Among the entries below, only the lines starting at the one with "0) facet, 8.4" and ending at the one with "volume per atom", both included, are to be printed exactly.

**DATA SHOWN**
----------

{"formula": "WReCo2P2(1 0 0)", "sg": "Pmn21", "case": "3.8 Å thick", "xc": "GGA-PBE", "work function Φ [eV]": 4.93}
{"formula": "GeSi2C2Sn", "sg": "Imm2", "xc": "rev-vdW-DF2", "mean density of states in a window of roughly ±0.2 eV centred on E_F [states/eV per atom]": 0.241}
{"formula": "InTiF4(1 1 0)", "sg": "P-43m", "case": "7.3 Å thick", "xc": "GGA-PBE", "remark": "doubtful: the cells may differ in a second way, such as a distortion that only some of them made, so their differences needn't come from the stated change", "avg. NN distance r_NN [Å]": 1.961, "minimum distance between any two atoms [Å]": 1.813}
{"formula": "MgCu5S6", "sg": "Cm", "case": "aluminum substituting for copper (site 1 of 5), 10% Al doping", "xc": "PBEsol+D3(BJ)", "mean density of states in a window of roughly ±0.4 eV centred on E_F [states/eV per atom]": 0.682}
{"formula": "ThPd", "sg": "Pnma", "case": "silver substituting for palladium, 1 out of 16", "xc": "r²SCAN", "lattice parameter a [Å]": 7.295, "lattice parameter b [Å]": 4.582, "c-axis lattice parameter [Å]": 5.876, "average distance from the impurity site to the 9 nearest atoms [Å]": 3.093, "ΔV_atom/V_atom [%]": 0.519}
{"formula": "WO2", "case": "(100) film, about 10 Å thick", "xc": "r²SCAN", "work function Φ [eV]": 6.05}
{"formula": "silver thioarsenate (Ag3AsS4)", "sg": "P-43m", "case": "silicon substituting for arsenic, 1 out of 4", "xc": "LDA", "remark": "doubtful", "mean density of states in a window of roughly ±0.4 eV centred on E_F [states/eV per atom]": 0.225}
{"formula": "InGaSb2(11-20)", "sg": "P3m1", "case": "6.8 Å thick", "xc": "GGA-PBE", "avg. NN distance r_NN [Å]": 2.727, "film thickness t from the outermost nuclear positions [Å]": 5.174, "minimum distance between any two atoms [Å]": 2.658}
{"formula": "In2GaAlN4", "sg": "I-4", "case": "tin substituting for indium (site 2 of 2), 1 out of 8", "xc": "GGA-PBE", "remark": "doubtful: it includes the strain energy of another functional's geometry", "substitutional energy [eV]": 0.71}
{"formula": "BAlSb2(11-20)", "sg": "R3m", "case": "6.1 Å thick", "xc": "GGA-PBE", "avg. NN distance r_NN [Å]": 2.262, "film thickness t from the outermost nuclear positions [Å]": 4.857, "minimum distance between any two atoms [Å]": 1.717}
{"formula": "orthorhombic calcium chloride(0 0 1)", "sg": "Pnnm", "case": "8.2 Å thick", "xc": "HSE06", "calculated band-gap energy [eV]": 6.38, "measured": "bulk CaCl2 (Pnnm): band gap 10.5 eV (single crystal, XPS and quantum yield)"}
{"formula": "MoW2N3", "sg": "R32", "xc": "PET-MAD-S 1.6 (machine-learned potential)", "C44 [GPa]": 94.05, "ν_VRH": 0.325}
{"formula": "RuPdSi4", "sg": "R-3m", "case": "In substituting for Si (10-fold site), 1 in 16", "xc": "LDA", "mean density of states in a window of roughly ±0.4 eV centred on E_F [states/eV per atom]": 0.394}
{"formula": "GeSiO4", "sg": "Cmmm", "case": "aluminum substituting for silicon, 1 out of 4", "xc": "LDA", "substitutional energy [eV]": 0.97}
{"formula": "ReMo2O9", "sg": "P-3m1", "xc": "TPSS", "mean density of states in a window of roughly ±0.4 eV centred on E_F [states/eV per atom]": 0.135}
{"formula": "titanium aluminide (TiAl)", "sg": "P4/nmm", "case": "(1 0 0) facet, 8.4 Å thick", "xc": "LDA", "remark": "doubtful: it includes the strain energy of another functional's geometry", "specific surface energy [J m-2]": 1.70}
{"formula": "Ga2SeS", "sg": "R3m", "case": "nanosheet, 3-layer slab", "xc": "r²SCAN+D3(BJ)", "remark": "doubtful", "E_vac − E_CBM [eV]": 3.68}
{"formula": "AsNbS4", "sg": "Cm", "xc": "PBE+D3(BJ)", "average volume per atom [A^3/atom]": 20.0}
{"formula": "Cu2Zn", "sg": "Cmcm", "case": "(001) surface, 5.5 Å film", "xc": "revPBE+D3(BJ)", "work function Φ [eV]": 4.38}
{"formula": "Cr4MoW3N8", "sg": "P-3m1", "xc": "r²SCAN", "remark": "doubtful", "formation energy [eV/atom]": -0.40}
{"formula": "ScGaGeSiO7", "sg": "P1", "xc": "rSCAN", "remark": "doubtful: it includes the strain energy of another functional's geometry", "mixing energy relative to Sc2GeSiO7 and Ga2GeSiO7 in the Cm structure [meV per atom]": 4.710}
{"formula": "layered hexagonal AlN", "sg": "P63/mmc", "case": "O substituting for N, 1 in 24", "xc": "GGA-PBEsol", "remark": "doubtful", "net spin magnetic moment per cell [μ_B]": 0.257, "largest local magnetic moment (spin contribution) [μ_B]": 0.008}
{"formula": "α-quartz germanium oxide", "xc": "r²SCAN", "calculated band-gap energy [eV]": 3.68, "measured": "band gap 6.6 eV (hexagonal, quartz type)"}
{"formula": "BaIn4Si3", "sg": "P4/mmm", "case": "neutral vacancy on the indium sublattice, calculated in a cell of 32 atoms", "xc": "GGA-PBE", "mean density of states in a window of roughly ±0.4 eV centred on E_F [states/eV per atom]": 0.500}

----------

**RESPONSE BOX**
{"formula": "titanium aluminide (TiAl)", "sg": "P4/nmm", "case": "(1 0 0) facet, 8.4 Å thick", "xc": "LDA", "remark": "doubtful: it includes the strain energy of another functional's geometry", "specific surface energy [J m-2]": 1.70}
{"formula": "Ga2SeS", "sg": "R3m", "case": "nanosheet, 3-layer slab", "xc": "r²SCAN+D3(BJ)", "remark": "doubtful", "E_vac − E_CBM [eV]": 3.68}
{"formula": "AsNbS4", "sg": "Cm", "xc": "PBE+D3(BJ)", "average volume per atom [A^3/atom]": 20.0}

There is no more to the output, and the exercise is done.